Work order: Go through the listing and copy each line with the string "calculated".

********************

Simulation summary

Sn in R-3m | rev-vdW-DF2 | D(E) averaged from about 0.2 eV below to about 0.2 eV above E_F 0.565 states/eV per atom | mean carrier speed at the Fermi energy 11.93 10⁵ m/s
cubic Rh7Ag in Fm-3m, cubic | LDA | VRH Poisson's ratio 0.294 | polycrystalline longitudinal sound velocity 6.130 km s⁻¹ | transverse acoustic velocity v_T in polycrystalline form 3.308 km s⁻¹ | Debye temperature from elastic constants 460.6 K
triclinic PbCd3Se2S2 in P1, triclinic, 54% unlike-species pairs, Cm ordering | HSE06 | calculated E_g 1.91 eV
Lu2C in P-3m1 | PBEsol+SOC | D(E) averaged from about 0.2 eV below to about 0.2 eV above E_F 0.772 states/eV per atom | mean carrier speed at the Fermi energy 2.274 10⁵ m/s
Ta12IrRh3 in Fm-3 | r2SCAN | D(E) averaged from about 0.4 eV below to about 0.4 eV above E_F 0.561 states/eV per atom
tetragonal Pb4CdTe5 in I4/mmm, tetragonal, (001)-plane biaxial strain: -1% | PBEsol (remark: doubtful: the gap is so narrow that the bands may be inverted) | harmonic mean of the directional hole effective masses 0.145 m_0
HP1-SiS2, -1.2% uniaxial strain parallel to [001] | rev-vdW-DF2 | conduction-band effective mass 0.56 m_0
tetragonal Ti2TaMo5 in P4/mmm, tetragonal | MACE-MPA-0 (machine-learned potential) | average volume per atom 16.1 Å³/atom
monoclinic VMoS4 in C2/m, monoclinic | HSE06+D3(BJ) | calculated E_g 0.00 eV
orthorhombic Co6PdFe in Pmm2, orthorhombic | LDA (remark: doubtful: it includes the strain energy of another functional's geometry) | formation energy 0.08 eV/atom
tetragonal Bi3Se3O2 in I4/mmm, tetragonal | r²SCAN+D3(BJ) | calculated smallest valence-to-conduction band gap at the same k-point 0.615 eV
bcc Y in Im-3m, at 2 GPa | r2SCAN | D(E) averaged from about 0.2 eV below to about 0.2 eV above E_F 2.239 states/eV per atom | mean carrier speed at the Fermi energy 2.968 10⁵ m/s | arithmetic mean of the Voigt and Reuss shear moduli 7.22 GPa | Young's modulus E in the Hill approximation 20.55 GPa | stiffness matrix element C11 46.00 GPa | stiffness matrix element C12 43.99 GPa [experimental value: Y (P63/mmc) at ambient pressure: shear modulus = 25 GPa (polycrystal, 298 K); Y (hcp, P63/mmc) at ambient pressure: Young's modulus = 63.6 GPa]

********************

Answer space:
triclinic PbCd3Se2S2 in P1, triclinic, 54% unlike-species pairs, Cm ordering | HSE06 | calculated E_g 1.91 eV
monoclinic VMoS4 in C2/m, monoclinic | HSE06+D3(BJ) | calculated E_g 0.00 eV
tetragonal Bi3Se3O2 in I4/mmm, tetragonal | r²SCAN+D3(BJ) | calculated smallest valence-to-conduction band gap at the same k-point 0.615 eV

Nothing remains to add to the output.